Only a number is wanted: the count of lines in this listing that contain "hexagonal".

- _SUPPLIED MATERIAL_
____________________
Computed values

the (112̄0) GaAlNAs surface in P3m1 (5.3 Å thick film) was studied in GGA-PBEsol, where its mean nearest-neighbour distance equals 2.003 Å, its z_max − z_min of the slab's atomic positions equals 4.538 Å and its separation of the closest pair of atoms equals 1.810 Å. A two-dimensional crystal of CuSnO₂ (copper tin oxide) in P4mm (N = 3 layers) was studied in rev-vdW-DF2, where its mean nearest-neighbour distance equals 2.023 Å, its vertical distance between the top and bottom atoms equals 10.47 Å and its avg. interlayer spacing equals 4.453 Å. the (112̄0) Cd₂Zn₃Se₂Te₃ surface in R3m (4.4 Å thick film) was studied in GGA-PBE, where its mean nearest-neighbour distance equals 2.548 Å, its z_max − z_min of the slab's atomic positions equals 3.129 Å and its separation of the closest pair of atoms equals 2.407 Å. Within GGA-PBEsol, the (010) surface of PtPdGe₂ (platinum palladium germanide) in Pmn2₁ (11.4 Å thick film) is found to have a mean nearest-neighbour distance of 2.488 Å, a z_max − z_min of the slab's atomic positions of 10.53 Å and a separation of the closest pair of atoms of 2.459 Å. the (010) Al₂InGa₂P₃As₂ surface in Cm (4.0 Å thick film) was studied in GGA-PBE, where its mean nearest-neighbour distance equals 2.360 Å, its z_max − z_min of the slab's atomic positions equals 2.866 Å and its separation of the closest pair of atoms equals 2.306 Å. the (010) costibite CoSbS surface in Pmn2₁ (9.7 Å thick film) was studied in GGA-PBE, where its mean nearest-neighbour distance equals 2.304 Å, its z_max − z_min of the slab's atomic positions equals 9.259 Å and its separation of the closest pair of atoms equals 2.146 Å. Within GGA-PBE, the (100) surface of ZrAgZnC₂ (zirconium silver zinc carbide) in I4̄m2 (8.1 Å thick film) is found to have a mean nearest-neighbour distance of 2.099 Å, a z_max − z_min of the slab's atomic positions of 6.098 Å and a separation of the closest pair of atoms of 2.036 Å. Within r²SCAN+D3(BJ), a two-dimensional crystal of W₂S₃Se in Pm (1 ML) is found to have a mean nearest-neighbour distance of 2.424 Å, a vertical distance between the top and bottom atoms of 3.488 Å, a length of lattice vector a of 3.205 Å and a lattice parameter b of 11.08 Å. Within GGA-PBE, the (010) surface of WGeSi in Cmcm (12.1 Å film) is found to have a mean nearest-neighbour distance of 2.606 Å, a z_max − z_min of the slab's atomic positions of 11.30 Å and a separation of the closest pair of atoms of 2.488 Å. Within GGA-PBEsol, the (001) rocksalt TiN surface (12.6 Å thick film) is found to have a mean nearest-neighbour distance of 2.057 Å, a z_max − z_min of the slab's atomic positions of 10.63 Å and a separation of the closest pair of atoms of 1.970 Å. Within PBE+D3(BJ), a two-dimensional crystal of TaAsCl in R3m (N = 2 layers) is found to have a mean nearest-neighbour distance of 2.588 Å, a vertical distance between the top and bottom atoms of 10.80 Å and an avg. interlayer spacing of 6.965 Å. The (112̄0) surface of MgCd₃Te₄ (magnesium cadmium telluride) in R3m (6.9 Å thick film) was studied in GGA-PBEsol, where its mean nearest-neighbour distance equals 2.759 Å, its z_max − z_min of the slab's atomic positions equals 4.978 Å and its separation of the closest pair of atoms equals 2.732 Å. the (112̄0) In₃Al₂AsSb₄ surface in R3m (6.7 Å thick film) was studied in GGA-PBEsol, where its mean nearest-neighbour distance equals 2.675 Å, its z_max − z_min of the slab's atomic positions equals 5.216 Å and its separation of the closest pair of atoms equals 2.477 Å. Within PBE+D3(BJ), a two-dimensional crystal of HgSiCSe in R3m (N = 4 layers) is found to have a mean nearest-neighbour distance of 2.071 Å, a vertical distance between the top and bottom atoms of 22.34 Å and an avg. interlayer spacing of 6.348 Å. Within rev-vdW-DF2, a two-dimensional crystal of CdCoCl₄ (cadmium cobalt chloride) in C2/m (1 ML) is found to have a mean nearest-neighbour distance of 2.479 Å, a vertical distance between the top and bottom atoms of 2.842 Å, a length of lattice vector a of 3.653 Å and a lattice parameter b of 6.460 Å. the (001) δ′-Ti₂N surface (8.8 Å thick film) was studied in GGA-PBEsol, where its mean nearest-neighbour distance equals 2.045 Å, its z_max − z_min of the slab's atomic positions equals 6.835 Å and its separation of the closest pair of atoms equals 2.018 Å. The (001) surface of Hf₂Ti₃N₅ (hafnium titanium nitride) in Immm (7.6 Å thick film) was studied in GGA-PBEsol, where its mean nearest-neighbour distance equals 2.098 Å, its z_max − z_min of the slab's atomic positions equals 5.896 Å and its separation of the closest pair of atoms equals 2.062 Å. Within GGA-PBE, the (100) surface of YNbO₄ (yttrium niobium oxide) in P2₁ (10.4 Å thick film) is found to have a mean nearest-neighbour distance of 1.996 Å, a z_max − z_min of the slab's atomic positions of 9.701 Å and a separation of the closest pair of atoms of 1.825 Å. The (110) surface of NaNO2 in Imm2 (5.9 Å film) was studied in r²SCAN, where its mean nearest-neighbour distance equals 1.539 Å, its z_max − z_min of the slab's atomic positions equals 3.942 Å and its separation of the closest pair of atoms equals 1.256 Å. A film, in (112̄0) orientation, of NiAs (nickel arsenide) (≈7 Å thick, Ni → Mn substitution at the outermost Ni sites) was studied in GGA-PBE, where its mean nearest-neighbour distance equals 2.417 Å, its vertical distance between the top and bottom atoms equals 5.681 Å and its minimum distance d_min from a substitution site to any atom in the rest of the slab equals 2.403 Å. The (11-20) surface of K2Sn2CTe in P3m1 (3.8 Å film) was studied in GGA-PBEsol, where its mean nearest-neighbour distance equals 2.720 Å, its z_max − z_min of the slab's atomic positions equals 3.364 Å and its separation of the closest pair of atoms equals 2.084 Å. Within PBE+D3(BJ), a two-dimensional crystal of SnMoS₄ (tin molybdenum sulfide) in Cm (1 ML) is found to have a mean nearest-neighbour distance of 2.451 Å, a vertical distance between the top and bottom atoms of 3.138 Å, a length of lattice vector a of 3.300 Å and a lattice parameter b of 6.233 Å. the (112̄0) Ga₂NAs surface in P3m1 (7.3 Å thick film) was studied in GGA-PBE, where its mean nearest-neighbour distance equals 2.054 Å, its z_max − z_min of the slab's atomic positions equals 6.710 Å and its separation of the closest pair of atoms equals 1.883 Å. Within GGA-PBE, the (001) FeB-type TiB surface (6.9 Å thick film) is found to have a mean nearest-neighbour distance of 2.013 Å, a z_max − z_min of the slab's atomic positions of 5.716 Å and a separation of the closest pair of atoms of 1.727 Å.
____________________
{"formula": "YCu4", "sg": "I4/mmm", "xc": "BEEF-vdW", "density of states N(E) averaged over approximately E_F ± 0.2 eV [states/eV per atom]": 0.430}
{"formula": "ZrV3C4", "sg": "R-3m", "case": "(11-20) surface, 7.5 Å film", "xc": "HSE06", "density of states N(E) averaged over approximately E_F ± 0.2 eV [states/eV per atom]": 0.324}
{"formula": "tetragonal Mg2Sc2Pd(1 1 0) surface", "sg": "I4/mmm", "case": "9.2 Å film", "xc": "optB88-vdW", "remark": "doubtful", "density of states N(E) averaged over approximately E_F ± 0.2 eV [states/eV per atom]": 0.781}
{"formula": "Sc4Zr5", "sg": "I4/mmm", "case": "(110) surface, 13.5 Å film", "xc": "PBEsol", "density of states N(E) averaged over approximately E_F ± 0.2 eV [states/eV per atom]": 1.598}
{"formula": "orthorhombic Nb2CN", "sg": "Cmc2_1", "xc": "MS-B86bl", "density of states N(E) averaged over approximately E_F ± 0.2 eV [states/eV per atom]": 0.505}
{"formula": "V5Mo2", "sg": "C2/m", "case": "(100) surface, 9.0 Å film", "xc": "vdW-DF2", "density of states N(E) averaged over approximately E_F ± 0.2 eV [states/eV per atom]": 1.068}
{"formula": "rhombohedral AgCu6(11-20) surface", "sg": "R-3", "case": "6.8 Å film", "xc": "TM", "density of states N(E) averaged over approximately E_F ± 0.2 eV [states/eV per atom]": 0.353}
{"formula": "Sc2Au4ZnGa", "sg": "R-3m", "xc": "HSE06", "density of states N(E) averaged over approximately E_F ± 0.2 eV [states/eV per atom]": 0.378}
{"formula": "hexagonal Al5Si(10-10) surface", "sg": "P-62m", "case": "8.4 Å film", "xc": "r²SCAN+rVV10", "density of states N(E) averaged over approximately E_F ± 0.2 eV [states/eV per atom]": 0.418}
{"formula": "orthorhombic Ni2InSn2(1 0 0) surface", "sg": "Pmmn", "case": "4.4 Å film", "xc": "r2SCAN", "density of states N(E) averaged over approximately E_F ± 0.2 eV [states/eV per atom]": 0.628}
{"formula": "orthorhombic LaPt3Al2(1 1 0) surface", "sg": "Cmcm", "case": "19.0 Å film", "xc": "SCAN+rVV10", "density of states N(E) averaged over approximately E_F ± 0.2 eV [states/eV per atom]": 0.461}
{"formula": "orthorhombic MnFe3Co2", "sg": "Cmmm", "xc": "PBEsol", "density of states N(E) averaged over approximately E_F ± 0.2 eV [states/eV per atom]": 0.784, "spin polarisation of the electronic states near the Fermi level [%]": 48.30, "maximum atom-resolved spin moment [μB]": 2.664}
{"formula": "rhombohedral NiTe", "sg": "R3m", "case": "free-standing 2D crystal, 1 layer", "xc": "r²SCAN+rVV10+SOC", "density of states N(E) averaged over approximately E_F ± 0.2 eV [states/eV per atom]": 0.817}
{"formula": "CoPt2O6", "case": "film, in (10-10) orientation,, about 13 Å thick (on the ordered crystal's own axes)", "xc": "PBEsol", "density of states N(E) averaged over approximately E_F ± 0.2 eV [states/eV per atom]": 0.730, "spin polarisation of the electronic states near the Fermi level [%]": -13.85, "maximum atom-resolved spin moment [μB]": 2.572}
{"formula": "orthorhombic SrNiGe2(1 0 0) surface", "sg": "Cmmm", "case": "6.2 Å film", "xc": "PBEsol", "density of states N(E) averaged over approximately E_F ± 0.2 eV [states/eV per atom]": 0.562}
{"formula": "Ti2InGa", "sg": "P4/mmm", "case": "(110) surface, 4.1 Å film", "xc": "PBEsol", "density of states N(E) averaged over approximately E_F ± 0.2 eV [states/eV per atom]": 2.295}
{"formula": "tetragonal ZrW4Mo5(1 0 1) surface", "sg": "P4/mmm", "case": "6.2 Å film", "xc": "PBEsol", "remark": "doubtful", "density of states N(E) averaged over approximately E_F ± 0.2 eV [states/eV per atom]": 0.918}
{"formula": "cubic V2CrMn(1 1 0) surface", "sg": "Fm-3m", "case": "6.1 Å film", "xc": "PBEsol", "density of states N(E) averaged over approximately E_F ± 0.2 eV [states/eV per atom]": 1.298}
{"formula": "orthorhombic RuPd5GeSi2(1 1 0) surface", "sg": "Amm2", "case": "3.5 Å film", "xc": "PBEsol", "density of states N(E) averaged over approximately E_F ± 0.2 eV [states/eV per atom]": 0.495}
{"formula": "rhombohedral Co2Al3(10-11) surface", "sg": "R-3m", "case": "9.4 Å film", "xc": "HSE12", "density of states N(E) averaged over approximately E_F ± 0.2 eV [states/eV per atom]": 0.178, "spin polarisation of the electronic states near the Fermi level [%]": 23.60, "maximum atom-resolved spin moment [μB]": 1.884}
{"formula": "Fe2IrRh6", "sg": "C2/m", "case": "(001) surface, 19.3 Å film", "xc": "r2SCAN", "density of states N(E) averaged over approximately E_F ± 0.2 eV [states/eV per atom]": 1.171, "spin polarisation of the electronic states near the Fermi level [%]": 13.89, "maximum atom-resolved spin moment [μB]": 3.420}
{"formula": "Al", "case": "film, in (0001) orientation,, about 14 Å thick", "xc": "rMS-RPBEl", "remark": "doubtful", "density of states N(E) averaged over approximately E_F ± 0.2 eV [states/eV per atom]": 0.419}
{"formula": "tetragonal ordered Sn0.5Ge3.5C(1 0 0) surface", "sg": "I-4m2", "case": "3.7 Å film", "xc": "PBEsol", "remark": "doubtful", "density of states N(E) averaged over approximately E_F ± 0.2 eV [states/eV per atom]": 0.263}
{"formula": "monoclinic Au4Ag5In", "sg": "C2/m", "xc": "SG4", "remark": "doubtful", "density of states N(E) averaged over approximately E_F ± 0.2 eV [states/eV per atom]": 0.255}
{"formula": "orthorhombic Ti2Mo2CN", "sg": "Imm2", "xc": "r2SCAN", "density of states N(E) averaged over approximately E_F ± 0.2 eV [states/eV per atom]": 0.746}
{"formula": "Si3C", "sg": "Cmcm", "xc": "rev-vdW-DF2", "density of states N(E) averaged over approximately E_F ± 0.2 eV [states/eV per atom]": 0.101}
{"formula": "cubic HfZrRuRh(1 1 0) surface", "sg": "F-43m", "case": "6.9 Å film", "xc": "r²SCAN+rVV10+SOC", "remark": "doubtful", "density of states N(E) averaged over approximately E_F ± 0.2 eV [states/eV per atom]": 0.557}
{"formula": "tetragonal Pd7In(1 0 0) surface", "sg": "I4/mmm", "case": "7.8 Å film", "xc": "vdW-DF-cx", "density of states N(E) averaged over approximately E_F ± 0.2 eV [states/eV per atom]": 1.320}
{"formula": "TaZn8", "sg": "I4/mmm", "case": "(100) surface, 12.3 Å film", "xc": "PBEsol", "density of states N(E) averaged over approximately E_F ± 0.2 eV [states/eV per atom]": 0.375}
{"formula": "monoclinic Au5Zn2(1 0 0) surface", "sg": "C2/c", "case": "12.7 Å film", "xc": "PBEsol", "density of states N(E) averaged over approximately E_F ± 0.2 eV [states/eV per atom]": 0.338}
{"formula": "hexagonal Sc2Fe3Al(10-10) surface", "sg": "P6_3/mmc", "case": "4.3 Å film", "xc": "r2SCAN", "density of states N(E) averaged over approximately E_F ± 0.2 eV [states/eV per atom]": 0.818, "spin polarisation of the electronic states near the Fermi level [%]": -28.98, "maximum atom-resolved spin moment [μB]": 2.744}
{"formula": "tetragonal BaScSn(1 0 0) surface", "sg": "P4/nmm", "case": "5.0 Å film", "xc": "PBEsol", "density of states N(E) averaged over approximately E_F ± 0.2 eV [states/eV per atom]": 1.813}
____________________
- _ANSWER BOX_
2